## WHAT NEEDS TO BE DONE
Copy out each line of the material in which the word "doped" appears.

(DATA TO EXAMINE Opens)

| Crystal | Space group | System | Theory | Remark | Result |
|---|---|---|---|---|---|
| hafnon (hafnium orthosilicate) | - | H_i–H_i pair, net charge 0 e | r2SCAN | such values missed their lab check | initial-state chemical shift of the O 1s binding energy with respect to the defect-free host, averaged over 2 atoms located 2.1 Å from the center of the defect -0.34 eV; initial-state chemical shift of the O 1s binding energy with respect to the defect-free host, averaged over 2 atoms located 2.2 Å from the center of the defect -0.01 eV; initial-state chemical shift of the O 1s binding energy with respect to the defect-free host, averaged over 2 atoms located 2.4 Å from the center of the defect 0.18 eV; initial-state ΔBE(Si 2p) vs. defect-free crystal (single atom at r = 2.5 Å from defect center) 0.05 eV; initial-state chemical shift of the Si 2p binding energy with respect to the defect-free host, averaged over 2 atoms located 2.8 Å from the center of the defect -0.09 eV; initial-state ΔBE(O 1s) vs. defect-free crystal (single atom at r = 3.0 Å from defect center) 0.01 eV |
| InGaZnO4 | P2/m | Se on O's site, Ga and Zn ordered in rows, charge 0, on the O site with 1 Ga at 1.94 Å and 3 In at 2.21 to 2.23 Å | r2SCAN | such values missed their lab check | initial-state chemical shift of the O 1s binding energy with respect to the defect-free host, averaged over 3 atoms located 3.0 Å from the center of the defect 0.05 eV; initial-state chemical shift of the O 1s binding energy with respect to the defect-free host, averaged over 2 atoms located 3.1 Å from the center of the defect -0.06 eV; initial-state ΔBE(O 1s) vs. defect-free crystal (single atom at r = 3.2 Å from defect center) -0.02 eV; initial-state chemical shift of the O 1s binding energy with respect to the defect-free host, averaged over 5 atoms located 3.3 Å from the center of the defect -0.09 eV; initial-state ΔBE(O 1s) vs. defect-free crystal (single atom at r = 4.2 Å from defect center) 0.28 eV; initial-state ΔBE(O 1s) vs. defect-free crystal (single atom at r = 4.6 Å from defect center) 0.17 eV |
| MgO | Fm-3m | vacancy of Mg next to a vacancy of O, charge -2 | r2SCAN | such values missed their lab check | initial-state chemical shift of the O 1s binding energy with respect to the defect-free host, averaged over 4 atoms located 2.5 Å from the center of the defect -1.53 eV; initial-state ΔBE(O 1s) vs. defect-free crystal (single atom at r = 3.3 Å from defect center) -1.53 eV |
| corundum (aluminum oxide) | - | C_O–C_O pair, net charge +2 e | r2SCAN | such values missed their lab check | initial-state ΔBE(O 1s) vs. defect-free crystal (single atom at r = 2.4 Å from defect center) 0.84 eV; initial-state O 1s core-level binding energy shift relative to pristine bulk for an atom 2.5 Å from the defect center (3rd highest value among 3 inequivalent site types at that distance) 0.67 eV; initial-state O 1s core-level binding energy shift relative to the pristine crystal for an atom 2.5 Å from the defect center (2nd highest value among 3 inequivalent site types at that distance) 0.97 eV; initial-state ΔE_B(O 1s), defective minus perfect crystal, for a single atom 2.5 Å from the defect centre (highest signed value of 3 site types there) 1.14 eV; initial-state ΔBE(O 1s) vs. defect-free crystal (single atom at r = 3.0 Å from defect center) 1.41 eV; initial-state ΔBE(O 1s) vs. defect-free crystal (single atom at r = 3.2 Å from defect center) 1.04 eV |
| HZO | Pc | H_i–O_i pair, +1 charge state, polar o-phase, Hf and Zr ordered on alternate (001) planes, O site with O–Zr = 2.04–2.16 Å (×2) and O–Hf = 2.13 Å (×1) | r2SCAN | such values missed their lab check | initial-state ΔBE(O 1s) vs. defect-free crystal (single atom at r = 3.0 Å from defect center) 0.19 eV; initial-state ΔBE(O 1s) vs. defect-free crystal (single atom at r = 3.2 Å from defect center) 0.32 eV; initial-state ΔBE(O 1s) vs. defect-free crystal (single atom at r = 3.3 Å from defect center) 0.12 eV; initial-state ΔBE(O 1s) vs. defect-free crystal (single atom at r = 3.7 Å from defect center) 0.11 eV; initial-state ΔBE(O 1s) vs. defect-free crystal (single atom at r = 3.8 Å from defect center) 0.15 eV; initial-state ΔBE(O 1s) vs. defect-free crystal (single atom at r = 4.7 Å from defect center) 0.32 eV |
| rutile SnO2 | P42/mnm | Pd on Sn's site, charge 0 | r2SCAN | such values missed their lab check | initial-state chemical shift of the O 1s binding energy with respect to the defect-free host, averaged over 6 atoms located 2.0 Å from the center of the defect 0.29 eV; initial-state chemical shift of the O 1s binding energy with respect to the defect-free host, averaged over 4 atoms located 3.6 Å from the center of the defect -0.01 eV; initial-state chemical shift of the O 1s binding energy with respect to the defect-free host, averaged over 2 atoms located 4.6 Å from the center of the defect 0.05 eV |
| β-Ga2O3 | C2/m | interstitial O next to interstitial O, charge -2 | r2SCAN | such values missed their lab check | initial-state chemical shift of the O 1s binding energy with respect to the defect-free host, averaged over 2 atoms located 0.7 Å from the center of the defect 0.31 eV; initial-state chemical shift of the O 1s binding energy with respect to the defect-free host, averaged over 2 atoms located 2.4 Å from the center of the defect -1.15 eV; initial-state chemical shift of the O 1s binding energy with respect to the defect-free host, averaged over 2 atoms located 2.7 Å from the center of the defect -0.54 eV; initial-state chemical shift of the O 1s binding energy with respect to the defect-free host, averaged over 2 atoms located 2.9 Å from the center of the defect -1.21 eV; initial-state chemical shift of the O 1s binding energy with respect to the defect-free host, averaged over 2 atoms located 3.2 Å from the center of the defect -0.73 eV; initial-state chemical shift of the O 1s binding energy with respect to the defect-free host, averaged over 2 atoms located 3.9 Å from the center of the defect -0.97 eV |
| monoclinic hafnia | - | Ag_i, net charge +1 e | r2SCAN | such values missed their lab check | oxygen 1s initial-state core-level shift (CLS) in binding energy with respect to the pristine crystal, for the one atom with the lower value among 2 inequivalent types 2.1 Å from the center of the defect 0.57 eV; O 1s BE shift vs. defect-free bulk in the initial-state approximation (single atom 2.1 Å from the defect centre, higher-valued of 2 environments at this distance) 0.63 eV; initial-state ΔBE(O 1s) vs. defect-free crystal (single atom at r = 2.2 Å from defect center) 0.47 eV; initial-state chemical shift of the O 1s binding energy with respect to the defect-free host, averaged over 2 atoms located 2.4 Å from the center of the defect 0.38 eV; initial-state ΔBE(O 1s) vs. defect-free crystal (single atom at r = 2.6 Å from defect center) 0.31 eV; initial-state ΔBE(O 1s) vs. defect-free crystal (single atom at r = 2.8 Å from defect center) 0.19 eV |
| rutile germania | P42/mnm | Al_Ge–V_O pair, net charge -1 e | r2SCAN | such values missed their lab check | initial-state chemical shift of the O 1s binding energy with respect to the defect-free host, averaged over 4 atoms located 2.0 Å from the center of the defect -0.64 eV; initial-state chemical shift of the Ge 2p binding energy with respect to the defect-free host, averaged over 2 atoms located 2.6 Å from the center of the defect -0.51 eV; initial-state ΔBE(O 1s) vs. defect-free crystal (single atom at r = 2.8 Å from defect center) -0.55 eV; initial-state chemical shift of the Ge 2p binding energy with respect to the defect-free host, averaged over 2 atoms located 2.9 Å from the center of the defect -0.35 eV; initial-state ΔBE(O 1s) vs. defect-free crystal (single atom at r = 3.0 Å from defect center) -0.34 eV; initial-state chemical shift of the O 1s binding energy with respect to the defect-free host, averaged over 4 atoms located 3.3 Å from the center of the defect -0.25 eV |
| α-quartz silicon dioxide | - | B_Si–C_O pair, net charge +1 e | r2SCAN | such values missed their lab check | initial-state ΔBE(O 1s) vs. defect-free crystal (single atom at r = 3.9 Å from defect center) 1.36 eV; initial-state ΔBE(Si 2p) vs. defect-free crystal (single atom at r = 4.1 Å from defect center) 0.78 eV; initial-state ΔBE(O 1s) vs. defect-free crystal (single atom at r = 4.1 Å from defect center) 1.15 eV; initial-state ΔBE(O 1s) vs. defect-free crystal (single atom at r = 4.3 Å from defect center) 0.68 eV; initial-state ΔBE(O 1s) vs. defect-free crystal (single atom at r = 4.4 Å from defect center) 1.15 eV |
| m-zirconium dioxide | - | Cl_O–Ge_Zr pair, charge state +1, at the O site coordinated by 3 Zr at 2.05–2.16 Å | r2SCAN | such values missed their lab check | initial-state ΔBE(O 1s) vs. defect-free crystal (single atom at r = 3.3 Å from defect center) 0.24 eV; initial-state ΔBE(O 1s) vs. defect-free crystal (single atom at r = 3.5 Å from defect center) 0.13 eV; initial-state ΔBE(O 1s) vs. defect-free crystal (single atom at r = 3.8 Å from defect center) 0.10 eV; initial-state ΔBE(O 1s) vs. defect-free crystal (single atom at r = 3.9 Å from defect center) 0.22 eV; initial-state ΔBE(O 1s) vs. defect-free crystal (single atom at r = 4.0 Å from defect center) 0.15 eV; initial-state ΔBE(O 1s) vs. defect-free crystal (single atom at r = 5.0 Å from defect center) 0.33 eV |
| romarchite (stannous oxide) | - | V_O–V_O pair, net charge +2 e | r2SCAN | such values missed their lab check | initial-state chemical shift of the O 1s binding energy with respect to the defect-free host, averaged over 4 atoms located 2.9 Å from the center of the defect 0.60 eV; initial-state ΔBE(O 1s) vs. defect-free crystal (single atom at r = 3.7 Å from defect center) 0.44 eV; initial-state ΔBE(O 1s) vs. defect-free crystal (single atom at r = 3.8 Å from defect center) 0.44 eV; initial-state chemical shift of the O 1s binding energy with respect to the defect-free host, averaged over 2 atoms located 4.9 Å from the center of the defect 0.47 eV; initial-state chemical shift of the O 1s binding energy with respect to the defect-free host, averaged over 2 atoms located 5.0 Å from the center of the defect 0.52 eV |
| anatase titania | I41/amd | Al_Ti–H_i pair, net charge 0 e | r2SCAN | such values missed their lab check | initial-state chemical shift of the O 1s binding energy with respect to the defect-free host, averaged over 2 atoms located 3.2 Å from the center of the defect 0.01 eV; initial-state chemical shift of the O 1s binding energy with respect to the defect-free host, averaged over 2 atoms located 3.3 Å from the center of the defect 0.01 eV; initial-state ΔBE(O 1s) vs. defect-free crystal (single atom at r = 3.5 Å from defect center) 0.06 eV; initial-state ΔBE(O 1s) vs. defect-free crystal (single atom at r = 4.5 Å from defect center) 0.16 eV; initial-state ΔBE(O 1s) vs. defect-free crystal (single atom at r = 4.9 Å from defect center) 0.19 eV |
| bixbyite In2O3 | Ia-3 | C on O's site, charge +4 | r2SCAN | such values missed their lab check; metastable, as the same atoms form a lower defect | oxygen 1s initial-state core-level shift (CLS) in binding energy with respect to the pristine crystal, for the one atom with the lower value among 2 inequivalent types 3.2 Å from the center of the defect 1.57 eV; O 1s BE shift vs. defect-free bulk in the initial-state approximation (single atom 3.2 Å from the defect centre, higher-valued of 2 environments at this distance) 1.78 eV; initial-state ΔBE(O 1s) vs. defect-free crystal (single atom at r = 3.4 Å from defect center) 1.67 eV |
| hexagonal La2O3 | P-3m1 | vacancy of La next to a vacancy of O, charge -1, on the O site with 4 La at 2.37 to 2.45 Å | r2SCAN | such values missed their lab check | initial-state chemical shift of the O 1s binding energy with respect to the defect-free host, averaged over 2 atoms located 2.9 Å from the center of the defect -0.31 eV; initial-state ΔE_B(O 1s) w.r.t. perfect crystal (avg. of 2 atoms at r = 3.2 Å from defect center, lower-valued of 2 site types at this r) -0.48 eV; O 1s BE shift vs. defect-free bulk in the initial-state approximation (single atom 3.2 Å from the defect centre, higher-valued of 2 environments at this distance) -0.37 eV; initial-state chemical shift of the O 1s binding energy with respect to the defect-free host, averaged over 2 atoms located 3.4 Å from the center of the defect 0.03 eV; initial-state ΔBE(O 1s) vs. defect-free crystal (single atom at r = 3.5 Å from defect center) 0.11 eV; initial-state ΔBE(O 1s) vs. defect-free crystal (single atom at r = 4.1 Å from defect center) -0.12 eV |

(DATA TO EXAMINE Closes)
(DATA TO EXAMINE Opens)

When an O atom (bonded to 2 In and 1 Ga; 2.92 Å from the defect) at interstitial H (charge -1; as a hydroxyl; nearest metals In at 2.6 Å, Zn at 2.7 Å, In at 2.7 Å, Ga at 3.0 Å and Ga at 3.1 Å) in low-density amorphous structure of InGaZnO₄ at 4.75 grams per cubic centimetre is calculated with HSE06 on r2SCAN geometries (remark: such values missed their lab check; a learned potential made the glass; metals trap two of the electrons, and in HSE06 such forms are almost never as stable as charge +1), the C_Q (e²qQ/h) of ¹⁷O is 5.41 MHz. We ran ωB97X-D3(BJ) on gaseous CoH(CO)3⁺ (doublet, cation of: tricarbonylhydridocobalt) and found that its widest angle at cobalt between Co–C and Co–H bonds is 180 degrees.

(DATA TO EXAMINE Closes)
(DATA TO EXAMINE Opens)

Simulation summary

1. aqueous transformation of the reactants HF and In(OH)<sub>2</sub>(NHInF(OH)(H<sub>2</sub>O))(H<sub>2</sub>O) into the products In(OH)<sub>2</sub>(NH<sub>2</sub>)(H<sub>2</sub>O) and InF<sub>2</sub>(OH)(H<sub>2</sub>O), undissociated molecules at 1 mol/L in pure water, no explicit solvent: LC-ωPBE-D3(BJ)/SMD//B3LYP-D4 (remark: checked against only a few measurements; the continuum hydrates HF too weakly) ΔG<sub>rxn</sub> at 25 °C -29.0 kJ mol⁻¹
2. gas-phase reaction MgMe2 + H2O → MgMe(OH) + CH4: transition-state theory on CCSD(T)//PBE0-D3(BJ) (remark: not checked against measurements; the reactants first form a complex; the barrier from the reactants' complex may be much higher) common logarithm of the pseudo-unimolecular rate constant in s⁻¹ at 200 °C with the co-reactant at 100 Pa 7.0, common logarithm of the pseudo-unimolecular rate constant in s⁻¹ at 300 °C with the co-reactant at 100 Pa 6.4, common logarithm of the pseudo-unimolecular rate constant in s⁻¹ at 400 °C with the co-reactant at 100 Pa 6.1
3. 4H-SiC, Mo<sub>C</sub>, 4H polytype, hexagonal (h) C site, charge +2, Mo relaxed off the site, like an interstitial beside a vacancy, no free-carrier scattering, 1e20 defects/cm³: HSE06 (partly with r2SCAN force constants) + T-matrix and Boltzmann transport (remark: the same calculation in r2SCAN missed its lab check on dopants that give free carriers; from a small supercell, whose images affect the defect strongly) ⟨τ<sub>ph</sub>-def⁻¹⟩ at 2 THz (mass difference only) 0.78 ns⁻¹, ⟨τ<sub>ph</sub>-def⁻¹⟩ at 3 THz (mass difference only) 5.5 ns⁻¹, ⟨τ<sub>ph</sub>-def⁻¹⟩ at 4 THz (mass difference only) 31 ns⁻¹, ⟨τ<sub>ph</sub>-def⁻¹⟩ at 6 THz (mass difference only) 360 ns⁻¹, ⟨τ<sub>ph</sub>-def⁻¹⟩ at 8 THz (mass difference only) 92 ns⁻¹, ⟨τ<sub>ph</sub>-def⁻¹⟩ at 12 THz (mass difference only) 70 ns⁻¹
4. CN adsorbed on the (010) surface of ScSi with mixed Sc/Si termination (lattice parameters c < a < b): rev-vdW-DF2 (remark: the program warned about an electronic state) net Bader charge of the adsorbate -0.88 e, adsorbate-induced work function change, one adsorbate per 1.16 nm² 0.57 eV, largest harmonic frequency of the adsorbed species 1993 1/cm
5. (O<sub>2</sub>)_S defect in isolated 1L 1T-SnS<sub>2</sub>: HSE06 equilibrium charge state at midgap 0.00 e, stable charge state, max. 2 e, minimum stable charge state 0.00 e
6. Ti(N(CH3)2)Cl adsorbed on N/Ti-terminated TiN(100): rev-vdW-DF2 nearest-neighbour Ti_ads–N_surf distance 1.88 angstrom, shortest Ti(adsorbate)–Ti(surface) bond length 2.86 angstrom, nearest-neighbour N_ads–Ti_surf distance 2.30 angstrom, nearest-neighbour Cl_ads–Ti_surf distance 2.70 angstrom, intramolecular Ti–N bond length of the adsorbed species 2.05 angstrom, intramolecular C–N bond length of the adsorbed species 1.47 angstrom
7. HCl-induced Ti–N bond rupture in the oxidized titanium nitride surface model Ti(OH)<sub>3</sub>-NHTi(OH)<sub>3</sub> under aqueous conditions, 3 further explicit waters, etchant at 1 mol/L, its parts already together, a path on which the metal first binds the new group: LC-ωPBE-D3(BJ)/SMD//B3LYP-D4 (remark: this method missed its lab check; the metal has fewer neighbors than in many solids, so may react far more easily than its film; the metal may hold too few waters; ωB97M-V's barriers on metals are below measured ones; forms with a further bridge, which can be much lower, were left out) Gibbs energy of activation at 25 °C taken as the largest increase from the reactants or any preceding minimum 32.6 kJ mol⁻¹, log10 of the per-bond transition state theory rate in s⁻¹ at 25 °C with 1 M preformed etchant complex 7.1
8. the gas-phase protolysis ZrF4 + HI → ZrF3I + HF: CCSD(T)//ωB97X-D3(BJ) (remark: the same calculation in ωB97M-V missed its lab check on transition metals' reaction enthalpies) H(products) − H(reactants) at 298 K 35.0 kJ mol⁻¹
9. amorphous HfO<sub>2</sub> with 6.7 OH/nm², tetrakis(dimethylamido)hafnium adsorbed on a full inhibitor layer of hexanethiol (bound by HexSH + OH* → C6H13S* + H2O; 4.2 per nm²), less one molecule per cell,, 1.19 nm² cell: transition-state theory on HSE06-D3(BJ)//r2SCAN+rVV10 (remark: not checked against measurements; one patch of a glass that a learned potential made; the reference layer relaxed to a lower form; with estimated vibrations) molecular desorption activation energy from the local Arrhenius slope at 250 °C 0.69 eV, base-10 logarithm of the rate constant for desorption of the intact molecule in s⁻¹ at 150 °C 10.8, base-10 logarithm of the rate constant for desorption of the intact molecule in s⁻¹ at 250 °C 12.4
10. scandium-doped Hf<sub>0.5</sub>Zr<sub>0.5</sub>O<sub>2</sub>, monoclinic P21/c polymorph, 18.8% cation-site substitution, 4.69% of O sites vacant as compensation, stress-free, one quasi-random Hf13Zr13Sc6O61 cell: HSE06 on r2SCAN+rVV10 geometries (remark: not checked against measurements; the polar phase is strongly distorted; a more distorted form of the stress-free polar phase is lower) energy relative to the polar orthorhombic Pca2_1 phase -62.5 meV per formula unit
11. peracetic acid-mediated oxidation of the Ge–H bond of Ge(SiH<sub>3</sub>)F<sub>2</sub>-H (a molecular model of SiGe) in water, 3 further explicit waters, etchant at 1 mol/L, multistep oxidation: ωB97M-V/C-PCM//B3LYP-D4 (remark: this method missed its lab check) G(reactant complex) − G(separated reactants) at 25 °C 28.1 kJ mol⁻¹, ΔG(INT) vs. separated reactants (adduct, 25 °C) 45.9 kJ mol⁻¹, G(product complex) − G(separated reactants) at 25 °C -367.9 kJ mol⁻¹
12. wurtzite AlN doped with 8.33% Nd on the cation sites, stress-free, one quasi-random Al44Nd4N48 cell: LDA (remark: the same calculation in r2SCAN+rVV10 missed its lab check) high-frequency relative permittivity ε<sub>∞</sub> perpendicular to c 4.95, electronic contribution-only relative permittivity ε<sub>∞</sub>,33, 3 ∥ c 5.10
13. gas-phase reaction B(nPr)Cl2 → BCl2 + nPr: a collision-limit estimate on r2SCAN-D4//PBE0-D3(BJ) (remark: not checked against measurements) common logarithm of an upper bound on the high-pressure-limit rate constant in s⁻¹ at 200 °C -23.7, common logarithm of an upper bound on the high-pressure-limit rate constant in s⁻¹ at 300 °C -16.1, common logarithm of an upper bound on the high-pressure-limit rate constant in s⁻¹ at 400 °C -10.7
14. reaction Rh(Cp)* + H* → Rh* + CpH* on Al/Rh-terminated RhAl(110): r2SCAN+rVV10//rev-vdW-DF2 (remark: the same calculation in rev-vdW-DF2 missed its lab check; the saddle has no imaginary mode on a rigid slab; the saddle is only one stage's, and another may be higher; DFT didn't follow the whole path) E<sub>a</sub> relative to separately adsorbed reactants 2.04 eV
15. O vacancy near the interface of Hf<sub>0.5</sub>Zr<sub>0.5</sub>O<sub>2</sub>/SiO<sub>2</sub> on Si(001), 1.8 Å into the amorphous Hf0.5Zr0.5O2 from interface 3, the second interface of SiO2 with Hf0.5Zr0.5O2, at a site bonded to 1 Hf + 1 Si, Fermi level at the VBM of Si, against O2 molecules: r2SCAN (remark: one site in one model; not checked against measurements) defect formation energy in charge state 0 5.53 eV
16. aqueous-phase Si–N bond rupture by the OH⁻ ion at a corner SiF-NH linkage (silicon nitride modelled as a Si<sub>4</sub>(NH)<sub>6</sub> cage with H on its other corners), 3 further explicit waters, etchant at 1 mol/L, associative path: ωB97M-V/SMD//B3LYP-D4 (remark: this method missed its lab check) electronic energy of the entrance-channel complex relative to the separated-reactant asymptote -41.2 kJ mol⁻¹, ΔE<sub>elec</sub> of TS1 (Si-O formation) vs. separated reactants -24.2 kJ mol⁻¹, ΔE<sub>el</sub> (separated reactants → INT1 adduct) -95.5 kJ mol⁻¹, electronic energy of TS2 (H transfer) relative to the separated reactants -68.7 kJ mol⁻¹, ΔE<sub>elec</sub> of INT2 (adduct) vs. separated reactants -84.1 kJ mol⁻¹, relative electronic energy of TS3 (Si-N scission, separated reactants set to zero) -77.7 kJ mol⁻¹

(DATA TO EXAMINE Closes)

## ANSWER BOX
10. scandium-doped Hf<sub>0.5</sub>Zr<sub>0.5</sub>O<sub>2</sub>, monoclinic P21/c polymorph, 18.8% cation-site substitution, 4.69% of O sites vacant as compensation, stress-free, one quasi-random Hf13Zr13Sc6O61 cell: HSE06 on r2SCAN+rVV10 geometries (remark: not checked against measurements; the polar phase is strongly distorted; a more distorted form of the stress-free polar phase is lower) energy relative to the polar orthorhombic Pca2_1 phase -62.5 meV per formula unit
12. wurtzite AlN doped with 8.33% Nd on the cation sites, stress-free, one quasi-random Al44Nd4N48 cell: LDA (remark: the same calculation in r2SCAN+rVV10 missed its lab check) high-frequency relative permittivity ε<sub>∞</sub> perpendicular to c 4.95, electronic contribution-only relative permittivity ε<sub>∞</sub>,33, 3 ∥ c 5.10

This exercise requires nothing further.